Task statement
So that nothing is lost, restate each entry exactly as supplied.

Data
☆ ☆ ☆ ☆

Si 9.528 0.041 15.146
O 2.13 6.527 15.126
O 4.154 1.561 15.222
O 8.227 3.1 15.404
Si 8.182 8.161 15.393
O 8.914 9.584 15.383
O 4.032 8.223 15.629
O 9.798 5.078 15.745
Si 5.303 7.217 15.721
O 1.615 2.454 15.751
O 6.608 8.125 15.81
O 1.454 8.95 15.825
O 6.603 1.175 16.047
Si 3.145 2.407 16.139
Si 2.531 7.786 16.102
O 3.842 3.992 16.171
O 9.219 0.9 16.468
Si 7.973 1.922 16.48
O 8.911 7.321 16.548
O 5.086 6.212 16.971
Si 9.369 5.881 17.095
Si 4.621 4.742 17.448
O 3.17 1.938 17.672
O 2.574 7.51 17.673
O 5.882 3.882 17.889
O 8.164 5.138 17.882
O 7.984 2.488 17.989
O 10.538 6.139 18.18
O 0.75 0.767 18.411
Si 7.378 3.878 18.52
O 3.602 4.849 18.667
Si 2.017 1.761 18.787
Si 2.569 7.913 19.243
O 1.393 3.178 19.255
O 9.872 9.76 19.259
O 2.989 9.448 19.494
Si 10.853 0.043 19.57
Si 10.842 6.532 19.734
O 1.108 7.527 19.787
O 2.892 1.079 19.972
O 7.38 3.905 20.128
O 3.623 7.033 20.072
Si 3.78 5.439 20.178
O 9.914 1.127 20.346
O 9.669 7.412 20.443
O 0.124 5.133 20.52
Si 2.554 10.612 20.55
Si 9.28 8.98 20.606
O 0.957 10.513 20.645
Si 1.25 3.967 20.665
O 5.249 5.224 20.73
O 7.686 9.048 20.956
O 2.647 4.705 21.053
Si 6.494 4.45 21.379
Si 9.38 0.586 21.79
O 0.971 2.83 21.775
O 9.811 9.974 21.832
O 7.758 0.537 21.877
O 3.186 10.506 22.001
O 5.883 3.231 22.241
Si 7.228 10.012 22.214
O 7.33 5.48 22.265
O 5.637 9.871 22.309
O 10.022 1.508 22.944
Si 4.403 10.612 23.035
Si 0.451 2.249 23.184
O 4.898 1.1 23.402
O 9.616 4.994 23.398
O 8.806 7.413 23.357
Si 8.258 5.887 23.525
Si 5.323 2.633 23.618
O 7.836 9.741 23.7
O 1.376 1.203 24.024
O 3.964 3.367 24.174
O 0.469 3.477 24.214
O 0.939 6.003 24.274
Si 8.866 8.675 24.375
O 3.888 9.916 24.385
Si 10.775 4.891 24.496
O 6.478 2.836 24.748
O 3.212 7.349 24.799
O 10.308 9.176 24.824
O 7.562 5.646 24.931
Si 2.054 6.372 25.389
O 5.579 8.317 25.447
Si 3.997 8.654 25.379
Si 1.211 1.258 25.653
Si 3.469 3.521 25.708
O 8.156 8.198 25.781
O 2.755 4.956 25.903
O 10.236 4.9 26.044
O 10.791 1.825 26.188
O 2.389 2.355 26.237
O 1.54 10.798 26.256
Si 6.378 2.91 26.371
Si 6.736 8.255 26.542
O 1.298 7.143 26.591
O 4.769 3.178 26.658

☆ ☆ ☆ ☆

Written response
Si 9.528 0.041 15.146
O 2.13 6.527 15.126
O 4.154 1.561 15.222
O 8.227 3.1 15.404
Si 8.182 8.161 15.393
O 8.914 9.584 15.383
O 4.032 8.223 15.629
O 9.798 5.078 15.745
Si 5.303 7.217 15.721
O 1.615 2.454 15.751
O 6.608 8.125 15.81
O 1.454 8.95 15.825
O 6.603 1.175 16.047
Si 3.145 2.407 16.139
Si 2.531 7.786 16.102
O 3.842 3.992 16.171
O 9.219 0.9 16.468
Si 7.973 1.922 16.48
O 8.911 7.321 16.548
O 5.086 6.212 16.971
Si 9.369 5.881 17.095
Si 4.621 4.742 17.448
O 3.17 1.938 17.672
O 2.574 7.51 17.673
O 5.882 3.882 17.889
O 8.164 5.138 17.882
O 7.984 2.488 17.989
O 10.538 6.139 18.18
O 0.75 0.767 18.411
Si 7.378 3.878 18.52
O 3.602 4.849 18.667
Si 2.017 1.761 18.787
Si 2.569 7.913 19.243
O 1.393 3.178 19.255
O 9.872 9.76 19.259
O 2.989 9.448 19.494
Si 10.853 0.043 19.57
Si 10.842 6.532 19.734
O 1.108 7.527 19.787
O 2.892 1.079 19.972
O 7.38 3.905 20.128
O 3.623 7.033 20.072
Si 3.78 5.439 20.178
O 9.914 1.127 20.346
O 9.669 7.412 20.443
O 0.124 5.133 20.52
Si 2.554 10.612 20.55
Si 9.28 8.98 20.606
O 0.957 10.513 20.645
Si 1.25 3.967 20.665
O 5.249 5.224 20.73
O 7.686 9.048 20.956
O 2.647 4.705 21.053
Si 6.494 4.45 21.379
Si 9.38 0.586 21.79
O 0.971 2.83 21.775
O 9.811 9.974 21.832
O 7.758 0.537 21.877
O 3.186 10.506 22.001
O 5.883 3.231 22.241
Si 7.228 10.012 22.214
O 7.33 5.48 22.265
O 5.637 9.871 22.309
O 10.022 1.508 22.944
Si 4.403 10.612 23.035
Si 0.451 2.249 23.184
O 4.898 1.1 23.402
O 9.616 4.994 23.398
O 8.806 7.413 23.357
Si 8.258 5.887 23.525
Si 5.323 2.633 23.618
O 7.836 9.741 23.7
O 1.376 1.203 24.024
O 3.964 3.367 24.174
O 0.469 3.477 24.214
O 0.939 6.003 24.274
Si 8.866 8.675 24.375
O 3.888 9.916 24.385
Si 10.775 4.891 24.496
O 6.478 2.836 24.748
O 3.212 7.349 24.799
O 10.308 9.176 24.824
O 7.562 5.646 24.931
Si 2.054 6.372 25.389
O 5.579 8.317 25.447
Si 3.997 8.654 25.379
Si 1.211 1.258 25.653
Si 3.469 3.521 25.708
O 8.156 8.198 25.781
O 2.755 4.956 25.903
O 10.236 4.9 26.044
O 10.791 1.825 26.188
O 2.389 2.355 26.237
O 1.54 10.798 26.256
Si 6.378 2.91 26.371
Si 6.736 8.255 26.542
O 1.298 7.143 26.591
O 4.769 3.178 26.658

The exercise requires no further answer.